## Exercise description
Copy every line of the data that contains the string "left".
─── Data to use ───
{"compound": "HfNd2S5", "space_group": "Pnma", "system": "(210) facet", "method": "ML-r²SCAN", "remark": "4f levels left out", "E_vac − E_VBM [eV]": 5.72}
{"compound": "Rb4AuI3", "space_group": "Cmmm", "system": "(010) surface", "method": "ML-r2SCAN+D4", "E_vac − E_VBM [eV]": 5.04}
{"compound": "Lu2Ba2O5", "space_group": "P4/mmm", "system": "(001) facet", "method": "ML-r²SCAN", "E_vac − E_VBM [eV]": 3.81}
{"compound": "BaS9", "space_group": "P21/c", "system": "(112) facet", "method": "ML-r²SCAN", "E_vac − E_VBM [eV]": 5.65}
{"compound": "CsMg2PI2", "space_group": "P-3m1", "system": "(0001) surface", "method": "ML-r2SCAN+rVV10", "E_vac − E_VBM [eV]": 3.01}
{"compound": "GeSiO4", "space_group": "P21", "system": "(021) facet", "method": "ML-r2SCAN+rVV10", "E_vac − E_VBM [eV]": 8.09}
{"compound": "FrLi3Cl4", "space_group": "P-1", "system": "(01-1) surface", "method": "ML-r²SCAN", "E_vac − E_VBM [eV]": 6.69}
{"compound": "BaAsO3", "space_group": "P21/c", "system": "(11-1) surface", "method": "ML-r2SCAN+D4", "E_vac − E_VBM [eV]": 5.68}
{"compound": "CdMg4S5", "space_group": "I4/m", "system": "(231) facet", "method": "ML-r2SCAN+rVV10", "E_vac − E_VBM [eV]": 5.57}
{"compound": "Al7AsTe16O44", "space_group": "P1", "system": "(100) surface", "method": "ML-r²SCAN", "E_vac − E_VBM [eV]": 6.09}
{"compound": "Hf24SnSi7O64", "space_group": "P-42m", "system": "(001) surface", "method": "ML-r²SCAN", "E_vac − E_VBM [eV]": 7.38}
{"compound": "Ba3CaPb2O6", "space_group": "P-3m1", "system": "(01-11) surface", "method": "ML-r²SCAN", "E_vac − E_VBM [eV]": 3.75}
{"compound": "Mg15As4P6O40", "space_group": "Cmce", "system": "(001) facet", "method": "ML-r²SCAN", "E_vac − E_VBM [eV]": 6.71}
{"compound": "PtAgTeO6", "space_group": "C2/c", "system": "(11-2) facet", "method": "ML-r²SCAN", "E_vac − E_VBM [eV]": 6.74}
{"compound": "Ba2HoB2O6Cl", "space_group": "P21/m", "system": "(100) facet", "method": "ML-r²SCAN", "remark": "4f levels left out", "E_vac − E_VBM [eV]": 5.53}
{"compound": "TiO2", "space_group": "P-3m1", "system": "(0001) facet", "method": "ML-r²SCAN", "E_vac − E_VBM [eV]": 8.94}
{"compound": "PtSiS3", "space_group": "C2/m", "system": "(001) surface", "method": "ML-r2SCAN+rVV10", "E_vac − E_VBM [eV]": 6.11}
{"compound": "Sr3Co2O6", "space_group": "Pnnm", "system": "(011) facet", "method": "ML-r²SCAN", "E_vac − E_VBM [eV]": 3.67}
{"compound": "GaInSr2O5", "space_group": "Pnma", "system": "(102) facet", "method": "ML-r²SCAN", "E_vac − E_VBM [eV]": 4.70}
{"compound": "Ga5O6P", "space_group": "P63mc", "system": "(10-10) facet", "method": "ML-r2SCAN+rVV10", "E_vac − E_VBM [eV]": 6.31}
{"compound": "HfInZnN3", "space_group": "P21", "system": "(001) facet", "method": "ML-r2SCAN+rVV10", "E_vac − E_VBM [eV]": 5.43}
{"compound": "Ni3TeO6", "space_group": "Ia-3", "system": "(110) surface", "method": "ML-r2SCAN+U", "E_vac − E_VBM [eV]": 6.04}
{"compound": "In2SbP", "space_group": "Pca21", "system": "(320) facet", "method": "ML-r2SCAN+rVV10", "E_vac − E_VBM [eV]": 5.03}
{"compound": "MnPbF6", "space_group": "R-3", "system": "(10-10) facet", "method": "ML-r2SCAN+U", "E_vac − E_VBM [eV]": 8.36}
{"compound": "W2TiO8", "space_group": "P-3m1", "system": "(0001) facet", "method": "ML-r²SCAN", "E_vac − E_VBM [eV]": 9.31}
{"compound": "TlAsF6", "space_group": "R-3m", "system": "(11-20) surface", "method": "ML-r2SCAN+rVV10", "E_vac − E_VBM [eV]": 9.04}
{"compound": "SnO", "space_group": "R-3m", "system": "(11-1) surface", "method": "ML-r²SCAN", "E_vac − E_VBM [eV]": 4.85}
{"compound": "Mg2Si5N8", "space_group": "Pmn21", "system": "(112) facet", "method": "ML-r²SCAN", "E_vac − E_VBM [eV]": 5.08}
{"compound": "Hf3Cd2Se8", "space_group": "P213", "system": "(100) facet", "method": "ML-r2SCAN+rVV10", "E_vac − E_VBM [eV]": 5.97}
{"compound": "B9Se9Br6Cl11", "space_group": "P-1", "system": "(010) surface", "method": "ML-r2SCAN+rVV10", "E_vac − E_VBM [eV]": 6.21}
{"compound": "Al2AsSb", "space_group": "I-42d", "system": "(001) facet", "method": "ML-r2SCAN+rVV10", "E_vac − E_VBM [eV]": 5.35}
{"compound": "KPb4As3O12", "space_group": "P63", "system": "(10-10) facet", "method": "ML-r2SCAN+rVV10", "E_vac − E_VBM [eV]": 6.01}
───
## Exercise output
{"compound": "HfNd2S5", "space_group": "Pnma", "system": "(210) facet", "method": "ML-r²SCAN", "remark": "4f levels left out", "E_vac − E_VBM [eV]": 5.72}
{"compound": "Ba2HoB2O6Cl", "space_group": "P21/m", "system": "(100) facet", "method": "ML-r²SCAN", "remark": "4f levels left out", "E_vac − E_VBM [eV]": 5.53}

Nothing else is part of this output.